=== What is required ===
Please copy out every line in the records below that includes the word "density".
-- Exercise materials follows --
We ran HSE06 hybrid DFT on F$_{11}$FeSn$_2$ (Ibam) and found that its largest magnitude of the magnetisation integrated over one Fe-centred atomic sphere is 4.13 μ_B.

We ran r2SCAN meta-GGA on Ca2Mg6In3 (P-62m) and found that its Ca 3d partial density of states at the Fermi level per eV per Ca atom is 0.49, its In 5s partial density of states at the Fermi level per eV per In atom is 0.038 and its In 5p partial density of states at the Fermi level per eV per In atom is 0.91.

We ran r2SCAN meta-GGA on PrY3S6 (P21/m) and found that its bulk modulus is 76 GPa.

When AlCu$_3$Pt$_4$ (I4/mmm) is calculated with r2SCAN meta-GGA, the G is 68.5 GPa, the Young modulus is 186 GPa, the lateral contraction ratio ν is 0.36, the density ρ is 15.2 g/cm3, the bulk modulus (K) is 212 GPa and the elastic anisotropy index Aᵁ is 1.9.

When CaSi$_2$Y$_2$ (P4/mbm) is calculated with r2SCAN meta-GGA, the g(E$_F$) is 0.34 per eV per atom.

When K2Se2S (Cmc21) is calculated with r2SCAN with spin–orbit coupling, the energy separation of the spin-split valence bands is 0.00 meV, the valence-band spin-splitting coefficient α is 0.06 eV Å, the spin-orbit-induced spin splitting in the conduction band is 0.00 meV and the k-linear conduction-band spin-splitting coefficient is 0.24 eV Å.

We ran HSE06 hybrid DFT on CaYO2(O2) (Cm) and found that its calculated band gap E$_g$ is 2.1 eV.

When C$_{21}$H$_{15}$NO$_8$ (P1) is calculated with r2SCAN+rVV10, the number of electrons in occupied 2p states per C atom is 2.6, the occupied C 2p band center relative to the valence band maximum is -4.81 eV, the number of electrons in occupied 1s states per H atom is 0.6, the occupied H 1s band center relative to the valence band maximum is -6.13 eV, the number of electrons in occupied 2p states per O atom is 4.7 and the occupied O 2p band center relative to the valence band maximum is -3.53 eV.

When MoRh$_5$ (Cmmm) is calculated with r2SCAN meta-GGA, the elastic stiffness C11 is 437 GPa, the elastic stiffness C12 is 213 GPa, the elastic stiffness C13 is 204 GPa, the elastic stiffness C22 is 438 GPa, the elastic stiffness C23 is 198 GPa and the elastic stiffness C33 is 439 GPa.

We ran r2SCAN+rVV10 on Br$_3$La$_3$Si (I4$_1$32) and found that its number of electrons in occupied 5d states per La atom is 2.0, its band center ε_5d − E$_F$ of occupied La states is -2.62 eV, its number of electrons in occupied 4f states per La atom is 0.1, its band center ε_4f − E$_F$ of occupied La states is -2.50 eV, its number of electrons in occupied 3p states per Si atom is 2.9 and its band center ε_3p − E$_F$ of occupied Si states is -1.76 eV.

When CoPtV$_2$ (P4/mmm) is calculated with r2SCAN meta-GGA, the ħω_p (intraband, unscreened) is 5.46 eV, the lowest principal unscreened plasma frequency is 4.44 eV, the lowest volume plasmon energy E$_p$ is 12.55 eV, the plasmonic figure of merit −ε′/ε″ at 633 nm is 0.04, the α$_s$ (opaque sample) is 35 % and the fraction of daylight transmitted by a 10-nm-thick film is 12 %.

When tricopper silicide (I4/mmm) is calculated with r2SCAN meta-GGA, the volume is 12 A^3/atom.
-- Exercise materials concluded --
=== Written reply ===
We ran r2SCAN meta-GGA on Ca2Mg6In3 (P-62m) and found that its Ca 3d partial density of states at the Fermi level per eV per Ca atom is 0.49, its In 5s partial density of states at the Fermi level per eV per In atom is 0.038 and its In 5p partial density of states at the Fermi level per eV per In atom is 0.91.
When AlCu$_3$Pt$_4$ (I4/mmm) is calculated with r2SCAN meta-GGA, the G is 68.5 GPa, the Young modulus is 186 GPa, the lateral contraction ratio ν is 0.36, the density ρ is 15.2 g/cm3, the bulk modulus (K) is 212 GPa and the elastic anisotropy index Aᵁ is 1.9.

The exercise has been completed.